*WORK INSTRUCTIONS*
What lines below include the string "attachment"? Pick them out and copy them.
DATA START
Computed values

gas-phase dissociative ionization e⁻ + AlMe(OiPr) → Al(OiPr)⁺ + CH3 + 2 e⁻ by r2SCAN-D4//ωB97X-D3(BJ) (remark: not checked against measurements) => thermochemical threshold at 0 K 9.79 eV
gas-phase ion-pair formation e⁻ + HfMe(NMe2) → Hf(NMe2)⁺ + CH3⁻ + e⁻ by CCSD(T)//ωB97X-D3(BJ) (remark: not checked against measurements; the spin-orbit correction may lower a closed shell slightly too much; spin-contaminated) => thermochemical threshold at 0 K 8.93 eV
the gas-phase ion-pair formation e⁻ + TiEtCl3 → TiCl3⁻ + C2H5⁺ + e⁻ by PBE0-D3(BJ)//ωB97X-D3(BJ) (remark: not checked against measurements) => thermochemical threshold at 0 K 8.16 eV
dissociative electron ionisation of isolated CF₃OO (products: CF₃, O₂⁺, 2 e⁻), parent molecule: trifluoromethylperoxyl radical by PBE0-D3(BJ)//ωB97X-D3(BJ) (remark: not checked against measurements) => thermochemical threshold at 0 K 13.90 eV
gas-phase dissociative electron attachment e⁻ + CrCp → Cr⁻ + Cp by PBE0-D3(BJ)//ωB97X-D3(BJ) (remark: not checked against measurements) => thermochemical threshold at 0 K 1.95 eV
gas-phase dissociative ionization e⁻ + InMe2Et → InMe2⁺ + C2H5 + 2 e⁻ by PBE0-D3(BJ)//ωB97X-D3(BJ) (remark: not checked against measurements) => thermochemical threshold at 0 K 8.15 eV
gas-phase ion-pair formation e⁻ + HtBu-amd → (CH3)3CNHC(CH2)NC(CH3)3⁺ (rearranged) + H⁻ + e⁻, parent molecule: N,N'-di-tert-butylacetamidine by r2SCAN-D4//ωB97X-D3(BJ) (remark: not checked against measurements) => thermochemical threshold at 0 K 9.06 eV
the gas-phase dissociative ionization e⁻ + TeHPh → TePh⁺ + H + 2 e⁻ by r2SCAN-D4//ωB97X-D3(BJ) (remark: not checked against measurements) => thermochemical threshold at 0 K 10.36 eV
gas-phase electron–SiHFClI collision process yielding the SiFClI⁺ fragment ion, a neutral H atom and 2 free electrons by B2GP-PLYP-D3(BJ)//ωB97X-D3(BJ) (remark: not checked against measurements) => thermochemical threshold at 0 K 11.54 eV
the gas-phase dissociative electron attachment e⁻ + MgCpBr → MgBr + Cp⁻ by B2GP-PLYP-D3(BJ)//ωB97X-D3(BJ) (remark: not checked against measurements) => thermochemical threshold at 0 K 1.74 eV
DATA END
DATA START
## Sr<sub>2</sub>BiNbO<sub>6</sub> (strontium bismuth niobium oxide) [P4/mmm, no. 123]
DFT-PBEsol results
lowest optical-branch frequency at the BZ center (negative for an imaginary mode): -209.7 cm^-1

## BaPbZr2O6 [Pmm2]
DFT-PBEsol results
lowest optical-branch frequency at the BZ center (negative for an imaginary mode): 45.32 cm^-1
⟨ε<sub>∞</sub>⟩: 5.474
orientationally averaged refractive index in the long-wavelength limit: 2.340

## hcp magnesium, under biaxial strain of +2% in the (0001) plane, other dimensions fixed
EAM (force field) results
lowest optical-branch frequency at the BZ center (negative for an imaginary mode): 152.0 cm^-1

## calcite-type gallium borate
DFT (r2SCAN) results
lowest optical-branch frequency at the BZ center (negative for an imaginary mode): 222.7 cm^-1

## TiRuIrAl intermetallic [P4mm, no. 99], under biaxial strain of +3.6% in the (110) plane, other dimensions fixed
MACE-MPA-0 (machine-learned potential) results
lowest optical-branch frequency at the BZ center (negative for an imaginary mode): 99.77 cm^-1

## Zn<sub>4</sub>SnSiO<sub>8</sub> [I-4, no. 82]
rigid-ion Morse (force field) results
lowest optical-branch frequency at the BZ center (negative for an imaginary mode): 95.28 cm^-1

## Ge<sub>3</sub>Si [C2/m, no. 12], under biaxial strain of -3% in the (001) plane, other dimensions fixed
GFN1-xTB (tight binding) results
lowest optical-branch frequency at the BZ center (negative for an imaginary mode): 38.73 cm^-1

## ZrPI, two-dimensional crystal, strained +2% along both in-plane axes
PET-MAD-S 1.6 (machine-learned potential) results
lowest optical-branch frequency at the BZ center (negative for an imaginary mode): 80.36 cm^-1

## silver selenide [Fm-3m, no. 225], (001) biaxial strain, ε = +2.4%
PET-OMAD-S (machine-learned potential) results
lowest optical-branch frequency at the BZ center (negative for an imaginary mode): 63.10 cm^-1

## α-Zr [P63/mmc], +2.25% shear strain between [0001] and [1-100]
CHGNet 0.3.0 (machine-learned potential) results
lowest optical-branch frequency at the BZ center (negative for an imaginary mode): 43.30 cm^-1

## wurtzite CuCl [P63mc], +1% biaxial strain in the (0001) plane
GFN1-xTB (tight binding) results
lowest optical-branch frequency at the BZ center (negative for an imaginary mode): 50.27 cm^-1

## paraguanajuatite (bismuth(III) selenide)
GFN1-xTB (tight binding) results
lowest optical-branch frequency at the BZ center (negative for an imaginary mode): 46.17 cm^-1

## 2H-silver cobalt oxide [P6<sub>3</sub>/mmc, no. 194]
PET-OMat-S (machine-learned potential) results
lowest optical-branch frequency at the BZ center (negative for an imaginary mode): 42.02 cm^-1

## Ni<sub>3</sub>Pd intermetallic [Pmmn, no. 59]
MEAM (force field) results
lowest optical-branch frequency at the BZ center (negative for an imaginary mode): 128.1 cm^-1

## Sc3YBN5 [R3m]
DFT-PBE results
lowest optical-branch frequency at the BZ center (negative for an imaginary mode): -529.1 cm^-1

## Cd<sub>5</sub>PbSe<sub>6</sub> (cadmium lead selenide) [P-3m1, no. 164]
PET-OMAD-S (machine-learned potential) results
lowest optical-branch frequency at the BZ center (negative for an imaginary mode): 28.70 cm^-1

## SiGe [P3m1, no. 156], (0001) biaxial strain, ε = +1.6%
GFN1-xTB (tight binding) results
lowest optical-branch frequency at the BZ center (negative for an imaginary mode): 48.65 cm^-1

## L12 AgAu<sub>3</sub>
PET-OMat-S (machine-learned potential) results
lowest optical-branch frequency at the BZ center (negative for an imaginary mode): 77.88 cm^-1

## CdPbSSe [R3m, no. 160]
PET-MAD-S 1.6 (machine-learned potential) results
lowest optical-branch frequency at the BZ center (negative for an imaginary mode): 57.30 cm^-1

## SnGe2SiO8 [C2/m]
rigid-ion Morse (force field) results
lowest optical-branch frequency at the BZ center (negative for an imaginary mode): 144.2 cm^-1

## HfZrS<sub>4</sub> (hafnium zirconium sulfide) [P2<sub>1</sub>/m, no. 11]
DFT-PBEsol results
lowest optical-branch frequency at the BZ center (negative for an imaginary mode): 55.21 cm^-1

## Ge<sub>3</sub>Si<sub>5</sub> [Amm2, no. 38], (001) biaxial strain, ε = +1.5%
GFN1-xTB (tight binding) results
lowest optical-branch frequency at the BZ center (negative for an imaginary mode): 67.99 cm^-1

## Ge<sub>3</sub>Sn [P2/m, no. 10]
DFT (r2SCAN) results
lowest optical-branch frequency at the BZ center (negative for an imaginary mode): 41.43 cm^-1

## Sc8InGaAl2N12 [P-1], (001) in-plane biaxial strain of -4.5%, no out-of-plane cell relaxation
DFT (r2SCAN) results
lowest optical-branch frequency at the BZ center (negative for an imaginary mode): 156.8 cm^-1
DATA END
*EXERCISE OUTPUT*
gas-phase dissociative electron attachment e⁻ + CrCp → Cr⁻ + Cp by PBE0-D3(BJ)//ωB97X-D3(BJ) (remark: not checked against measurements) => thermochemical threshold at 0 K 1.95 eV
the gas-phase dissociative electron attachment e⁻ + MgCpBr → MgBr + Cp⁻ by B2GP-PLYP-D3(BJ)//ωB97X-D3(BJ) (remark: not checked against measurements) => thermochemical threshold at 0 K 1.74 eV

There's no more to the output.